Task » Start at the line in the entries below that contains "bound) -2.02 eV", stop at the line that contains "bound) -0.83 eV", and output exactly the lines in that span, both ends included.

Data for this task »
# # # #
Calculated properties

crystal, system, theory, remark, result
WF6 on bare alpha-Al2O3(0001), "intact molecule, surface coverage 0.73 nm^-2", HSE06-D3//r²SCAN+rVV10, "not checked against measurements; partly dissociated, with a bond stretched by over 18%; at best metastable, as a reacted form is lower in r2SCAN+rVV10; a bond of the surface opens", adsorption energy (negative if bound) -2.06 eV
Mo(C6H6)2 on the 0.25 ML hcp-O (2×2) precovered Ru(0001) surface, "intact molecule, surface coverage 0.99 nm^-2", r²SCAN+rVV10, "not checked against measurements; at best metastable, as a reacted form is lower in r2SCAN+rVV10", adsorption energy (negative if bound) -1.46 eV
O3 on fluorinated TiO2(101) (anatase) carrying 5.2 terminal F and 5.2 bridging F per square nanometre, "intact molecule, surface coverage 0.86 nm^-2", rev-vdW-DF2//r²SCAN+rVV10, not checked against measurements, adsorption energy (negative if bound) -0.15 eV
"H2S adsorbed on fluorinated monoclinic HfO2(-111), with 18.3 F per nm²", "coverage 0.76 per nm², intact", RPA+rSE@PBEsol//r²SCAN+rVV10, "not checked against measurements; the surface is metastable, as it has a lower form; a bond of the surface opens", adsorption energy (negative if bound) -0.65 eV
MoO2Cl2 on Ge(100)-(2×1) with each dimer atom capped by a single Cl, "intact molecule, surface coverage 0.78 nm^-2", ωB97M-V//r²SCAN+rVV10, not checked against measurements, adsorption energy (negative if bound) -0.47 eV
atomic F adsorbed on Si-terminated CoSi2(111), -, r²SCAN+rVV10//rev-vdW-DF2, the same calculation in rev-vdW-DF2 missed its lab check, adsorption energy (negative if bound) -4.88 eV; formation energy (against HF(g) and H2(g)) -1.21 eV
"SiCl4 adsorbed on Cl-terminated Si(111), with one Cl on each top Si atom", "intact molecule, surface coverage 0.87 nm^-2", RPA+rSE@PBEsol//r²SCAN+rVV10, not checked against measurements, adsorption energy (negative if bound) -0.30 eV
tBuCOOH adsorbed on amorphous SiO2 with 4.1 OH per nm², "intact molecule, surface coverage 0.69 nm^-2", r²SCAN+rVV10, "this method missed its lab check; one small patch, and a learned potential made the glass; the surface is metastable, as it has a lower form", adsorption energy (negative if bound) -1.32 eV
AlCl3(ads) on clean Co(0001), "intact molecule, surface coverage 1.19 nm^-2", vdW-DF2, "the same calculation in r2SCAN+rVV10 missed its lab check; counts from the monomer, though the vapour can be largely dimers; at best metastable, as a reacted form is lower in r2SCAN+rVV10", adsorption energy (negative if bound) -0.99 eV
surface-bound SiF3N(CH3)2 on (10-11)-oriented hexagonal MoSi2 with silicon termination, -, RPBE//rev-vdW-DF2, the same calculation in rev-vdW-DF2 missed its lab check, "adsorption energy (negative if bound) 0.26 eV; formation energy (against CH4(g), NH3(g), SiH4(g), HF(g) and H2(g)) -1.39 eV"
adsorbed POF3 on Ir(111), -, RPBE//rev-vdW-DF2, the same calculation in rev-vdW-DF2 missed its lab check, "adsorption energy (negative if bound) 0.57 eV; formation energy (against H2O(g), PH3(g), HF(g) and H2(g)) -0.65 eV"
AlMe2Cl adsorbed on a free monolayer of MoS2, "intact molecule, surface coverage 0.72 nm^-2", rev-vdW-DF2//r²SCAN+rVV10, "not checked against measurements; counts from the monomer, though the vapour can be largely dimers", adsorption energy (negative if bound) -0.54 eV
C2H4/NbSi2(10-12) (Si-terminated), -, rev-vdW-DF2, this method missed its lab check, adsorption energy (negative if bound) -1.16 eV; formation energy (against CH4(g) and H2(g)) 1.20 eV
"Ti(OiPr)4 adsorbed on 4H-SiC(0001), with one OH on each top Si atom", "intact molecule, surface coverage 0.56 nm^-2", HSE06-D3//r²SCAN+rVV10, not checked against measurements; an idealized termination, adsorption energy (negative if bound) -1.17 eV
AlCl3 adsorbed on Rh(211), -, rev-vdW-DF2, "this method missed its lab check; some starts fell apart, so it may be short-lived", "adsorption energy (negative if bound) -3.04 eV; formation energy (against Al(s), HCl(g) and H2(g)) -6.04 eV"
CH3NH2/RuAl(100) (Al-terminated), -, optB88-vdW//rev-vdW-DF2, the same calculation in rev-vdW-DF2 missed its lab check; the program warned about an electronic state, "adsorption energy (negative if bound) -1.14 eV; formation energy (against CH4(g), NH3(g) and H2(g)) -0.11 eV"
TiBr4 adsorbed on C54-TiSi2(111) with Si termination, -, rev-vdW-DF2, "this method missed its lab check; some starts fell apart, so it may be short-lived", "adsorption energy (negative if bound) -0.99 eV; formation energy (against Ti(s), HBr(g) and H2(g)) -5.88 eV"
"NH2 adsorbed on Si0.5Ge0.5(100)-(2×1), with one H on each dimer atom", "coverage 0.82 per nm², intact", rev-vdW-DF2//r²SCAN+rVV10, not checked against measurements; one random arrangement of the alloy; a bond of the surface opens, adsorption energy (negative if bound) -2.02 eV
"AlMe3 adsorbed on GaAs(100)-(2×2), ending in As dimers with one H each", "intact molecule, surface coverage 0.78 nm^-2", RPBE-D3//r²SCAN+rVV10, "not checked against measurements; counts from the monomer, though the vapour can be largely dimers", adsorption energy (negative if bound) -0.83 eV
C2H6/(2×1)-O/W(110) with half a monolayer of threefold-site O, "intact molecule, surface coverage 0.88 nm^-2", rev-vdW-DF2, not checked against measurements, adsorption energy (negative if bound) -0.26 eV
Ru(EtCp)2 adsorbed on a free monolayer of WSe2, "coverage 0.66 per nm², intact", r²SCAN+rVV10 in VASP, not checked against measurements, adsorption energy (negative if bound) -0.67 eV
Mo(NMe2)4 adsorbed on amorphous Si3N4 with 4.3 NH2 and 4.3 NH per nm², "intact molecule, surface coverage 0.86 nm^-2", RPBE-D3//r²SCAN+rVV10, "not checked against measurements; partly dissociated, with a bond stretched by over 18%; one small patch, and a learned potential made the glass; the surface is metastable, as it has a lower form; a bond of the surface opens", adsorption energy (negative if bound) -1.32 eV
AlMe3 adsorbed on bare rutile GeO2(110), "intact molecule, surface coverage 0.93 nm^-2", rev-vdW-DF2//r²SCAN+rVV10, "not checked against measurements; the gap nearly closes, so it's sensitive to the cell and method; depends on the slab's thickness; counts from the monomer, though the vapour can be largely dimers; at best metastable, as a reacted form is lower in r2SCAN+rVV10", adsorption energy (negative if bound) -1.11 eV
Mo(PhEt)2 adsorbed on Mo(110), PhEt: ethylbenzene, RPBE//rev-vdW-DF2, the same calculation in rev-vdW-DF2 missed its lab check, "adsorption energy (negative if bound) 0.21 eV; formation energy (against Mo(s), CH4(g) and H2(g)) 19.02 eV"
SiH2(NEt2)2 adsorbed on bare monoclinic ZrO2(-111), "intact molecule, surface coverage 0.75 nm^-2", r²SCAN+rVV10, not checked against measurements, adsorption energy (negative if bound) -2.03 eV
"W(CO)6/a-InGaZnO4, clean amorphous surface", "intact molecule, surface coverage 0.86 nm^-2", ωB97M-V//r²SCAN+rVV10, "not checked against measurements; one small patch, and a learned potential made the glass; a bond of the surface opens", adsorption energy (negative if bound) -1.43 eV
"N2H4 on hydroxylated wurtzite ZnO (10-10) with 3.0 on-top OH, 3.0 bridging OH and 3.0 co-adsorbed H2O molecules per nm²", "intact molecule, surface coverage 0.75 nm^-2", r²SCAN+rVV10, not checked against measurements, adsorption energy (negative if bound) -0.80 eV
# # # #
Finished task »
"NH2 adsorbed on Si0.5Ge0.5(100)-(2×1), with one H on each dimer atom", "coverage 0.82 per nm², intact", rev-vdW-DF2//r²SCAN+rVV10, not checked against measurements; one random arrangement of the alloy; a bond of the surface opens, adsorption energy (negative if bound) -2.02 eV
"AlMe3 adsorbed on GaAs(100)-(2×2), ending in As dimers with one H each", "intact molecule, surface coverage 0.78 nm^-2", RPBE-D3//r²SCAN+rVV10, "not checked against measurements; counts from the monomer, though the vapour can be largely dimers", adsorption energy (negative if bound) -0.83 eV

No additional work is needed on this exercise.